ACTIVITY:
List each line of the data that holds the word "another".

* * * * * * * * *

First-principles data

With HSEsol+SOC, we obtain for the BaCaAg2Zn2 (11-20) surface [P-3m1] (4.7 Å film) (remark: doubtful: it includes the strain energy of another functional's geometry) an E_surf of 0.77 J/m².
With rev-vdW-DF2, we obtain for the (0001) surface of Rh [R-3m] (4.4 Å film) (remark: doubtful: it includes the strain energy of another functional's geometry) an E_surf of 2.35 J/m².
With DFT-PBEsol, we obtain for the Y6CSe5 (0 1 0) surface [C2/m] (5.9 Å film) an E_surf of 0.91 J/m².
Calculations on the ZrCu2Ga (1 1 0) surface [Fm-3m] (6.5 Å film) with HISS (remark: doubtful: it includes the strain energy of another functional's geometry) yield an E_surf of 1.80 J/m².
Calculations on the (110) surface of Si2C [I41/amd] (4.6 Å film) with DFT (r2SCAN) (remark: doubtful: the reference from which the result counts may be unsound) yield an E_surf of 2.29 J/m².
Calculations on the BaCo2Ge2 (1 0 0) surface [I4/mmm] (9.9 Å film) with DFT-PBEsol yield an E_surf of 1.43 J/m².
Calculations on the Sc2SbS (11-20) surface [R3m] (3.7 Å film) with DFT-PBEsol yield an E_surf of 0.91 J/m².
With DFT-PBEsol, we obtain for the Y3AgZn2 (1 0 1) surface [P4/mmm] (13.4 Å film) an E_surf of 1.40 J/m².
Calculations on the Nd2Cu2Cd (1 1 0) surface [Cmmm] (4.0 Å film) with PBEsol+SOC yield an E_surf of 1.14 J/m².
Calculations on the (100) surface of Sc4CNO2 [I4/mmm] (4.5 Å film) with DFT (r2SCAN) yield an E_surf of 1.31 J/m².
With DFT (r2SCAN), we obtain for the TiAlN (1 0 0) surface [I-4m2] (8.3 Å film) an E_surf of 1.12 J/m².
With DFT (r2SCAN), we obtain for the YAuCuSi2 (1 0 0) surface [I-4m2] (8.1 Å film) an E_surf of 1.52 J/m².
compound  symmetry  system  functional  volume [Å³ per atom]
Sc$_3$CHS$_2$  R3m, #160  -  r2SCAN+rVV10  14
BeWB  I4$_1$md, #109  -  r2SCAN  9
PdCu$_2$Si  Pmmn, #59  spin polarisation off  r2SCAN  13
CrPt$_2$O$_7$  P$\bar{3}$, #147  -  r2SCAN+rVV10  12
Ru$_7$CrSi$_8$  R3, #146  -  r2SCAN  13
TiGe$_2$N$_4$  P$\bar{3}$m1, #164  -  r2SCAN  11
Cd$_3$Tl$_2$Te$_4$  Ibam, #72  -  r2SCAN+rVV10  33
WSnHfSe$_6$  P1, #1  -  r2SCAN+rVV10  27
SnZrGe$_2$  Cmcm, #63  -  r2SCAN  21
Ta$_2$Zr$_2$CoN$_6$  Pmmn, #59  -  r2SCAN  11
MgSc2TaS6  Pm  -  r2SCAN+rVV10  20
Be$_3$Te$_8$SeO$_{16}$F$_{12}$  Pm, #6  -  HSE06+D3  14
K$_3$MnGa$_2$O$_{10}$H$_4$  Cm, #8  -  r2SCAN  15
CrTiB$_3$  Cmcm, #63  -  r2SCAN  9
RuSi  P6$_3$/mmc, #194  -  r2SCAN+rVV10  17
InPdMgSb$_3$  P3m1, #156  -  r2SCAN+rVV10  27
Sc$_2$MnBaS$_5$  Pbam, #55  -  r2SCAN  23
ThCu$_6$O$_8$  Fm$\bar{3}$m, #225  -  r2SCAN  14
PtTaTe$_3$  C2/m, #12  -  r2SCAN+rVV10  26
NdFeTe3  C2/m  -  r2SCAN+rVV10  29
InZnTe  Amm2, #38  -  r2SCAN+rVV10  28
Bi$_2$Ge$_2$S$_5$  Pnma, #62  -  r2SCAN+rVV10  23
Zn$_4$CO  P2$_1$, #4  -  r2SCAN  14
GaZnSi$_2$P$_4$  C2, #5  -  r2SCAN+rVV10  19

* * * * * * * * *

ANSWER TO THE EXERCISE:
With HSEsol+SOC, we obtain for the BaCaAg2Zn2 (11-20) surface [P-3m1] (4.7 Å film) (remark: doubtful: it includes the strain energy of another functional's geometry) an E_surf of 0.77 J/m².
With rev-vdW-DF2, we obtain for the (0001) surface of Rh [R-3m] (4.4 Å film) (remark: doubtful: it includes the strain energy of another functional's geometry) an E_surf of 2.35 J/m².
Calculations on the ZrCu2Ga (1 1 0) surface [Fm-3m] (6.5 Å film) with HISS (remark: doubtful: it includes the strain energy of another functional's geometry) yield an E_surf of 1.80 J/m².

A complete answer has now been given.